> [TASK REQUIREMENTS]:
Throughout the entries below, report every line where "dimensions" is found.

── RECORDS FOR THE EXERCISE ──

{"formula": "Zr2GeSiO8", "sg": "I-4, #82", "case": "+1.5% biaxial strain in the (110) plane", "xc": "PBEsol", "strain energy Es [meV per atom]": 5.070, "mean in-plane stress σ∥ (positive = tensile) [GPa]": 5.280}
{"formula": "CsPbSnI5", "sg": "Fmmm, #69", "case": "+0.5% uniaxial strain along [010]", "xc": "PBE", "strain energy Es [meV per atom]": 0.069, "applied uniaxial stress (σ > 0 for tension) [GPa]": 0.107}
{"formula": "ordered Sn0.125Si0.875", "sg": "Cm, #8", "case": "+4.5% uniaxial strain along [100], other dimensions held", "xc": "r2SCAN", "remark": "doubtful", "strain energy Es [meV per atom]": 22.65}
{"formula": "CoPdSi2", "sg": "P21, #4", "case": "+1.6% biaxial strain in the (001) plane, other dimensions held", "xc": "PET-OMat-S (machine-learned potential)", "strain energy Es [meV per atom]": 7.312, "mean in-plane stress σ∥ (positive = tensile) [GPa]": 5.521}
{"formula": "diamond (carbon)", "case": "+3% biaxial strain in the (001) plane", "xc": "CHGNet 0.3.0+D3(BJ) (machine-learned potential)", "strain energy Es [meV per atom]": 19.66, "mean in-plane stress σ∥ (positive = tensile) [GPa]": 19.64}
{"formula": "Y3AlO6", "sg": "Cm, #8", "case": "+0.75% shear strain between [100] and [010]", "xc": "PBE", "strain energy Es [meV per atom]": 0.232, "shearing stress [GPa]": 0.712}
{"formula": "Si6GeSn5", "sg": "P3m1, #156", "case": "-3% biaxial strain in the (0001) plane", "xc": "GFN1-xTB (tight binding)", "strain energy Es [meV per atom]": 15.91, "mean in-plane stress σ∥ (positive = tensile) [GPa]": -3.188}
{"formula": "WMo2S4TeSe", "case": "sheet, +3% biaxial strain in its plane", "xc": "Stillinger-Weber (force field)", "strain energy Es [meV per atom]": 19.62, "mean in-plane stress (σxx + σyy)/2 (negative in compression) [N/m]": 3.231}
{"formula": "CdSnF6", "sg": "R-3, #148", "case": "+4.5% biaxial strain in the (0001) plane, other dimensions held", "xc": "PBE", "remark": "doubtful", "strain energy Es [meV per atom]": 4.393}
{"formula": "ordered SnS0.5Se0.5", "sg": "Pmm2, #25", "case": "-0.5% uniaxial strain along [010]", "xc": "PBE", "strain energy Es [meV per atom]": 0.249, "applied uniaxial stress (σ > 0 for tension) [GPa]": -0.585}
{"formula": "In2GaAs2Sb", "sg": "P3m1, #156", "case": "+5.4% shear strain between [1-100] and [0001]", "xc": "PET-OMAD-S (machine-learned potential)", "strain energy Es [meV per atom]": 5.004, "shearing stress [GPa]": 1.014}
{"formula": "ordered AlAs0.5Sb0.5", "sg": "P3m1, #156", "case": "-1% biaxial strain in the (0001) plane", "xc": "PBEsol", "strain energy Es [meV per atom]": 2.255, "mean in-plane stress σ∥ (positive = tensile) [GPa]": -1.373}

───

> [RESULT OF THIS TASK]:
{"formula": "ordered Sn0.125Si0.875", "sg": "Cm, #8", "case": "+4.5% uniaxial strain along [100], other dimensions held", "xc": "r2SCAN", "remark": "doubtful", "strain energy Es [meV per atom]": 22.65}
{"formula": "CoPdSi2", "sg": "P21, #4", "case": "+1.6% biaxial strain in the (001) plane, other dimensions held", "xc": "PET-OMat-S (machine-learned potential)", "strain energy Es [meV per atom]": 7.312, "mean in-plane stress σ∥ (positive = tensile) [GPa]": 5.521}
{"formula": "CdSnF6", "sg": "R-3, #148", "case": "+4.5% biaxial strain in the (0001) plane, other dimensions held", "xc": "PBE", "remark": "doubtful", "strain energy Es [meV per atom]": 4.393}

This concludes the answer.